Only the number is wanted: how many lines of the listing below contain "that"?
---- GIVEN INFORMATION
First-principles data

Q: What does transition-state theory on r²SCAN+rVV10 (no better than guessing on published processes) give for the initial uptake of trimethylgallium after the inhibitor aniline (100 Pa; a layer with a one-molecule gap in each cell wherever it stays) on bare Mo(110) as against amorphous Al2O3 with 7.2 × 10¹⁴ OH/cm² (precursor gas at 10 Pa) (remark: this method missed its lab check on sticking probabilities; first steps on ideal surfaces, not a film's selectivity; one patch of a glass that a learned potential made; the slab has a lower form; this approach missed its lab check on selectivity; uptake on Mo(110) may be too high)?
A: The log10 of the uptake rate on Mo(110) over that on Al2O3 (150 °C) is 0.0.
--------
### ANSWER
2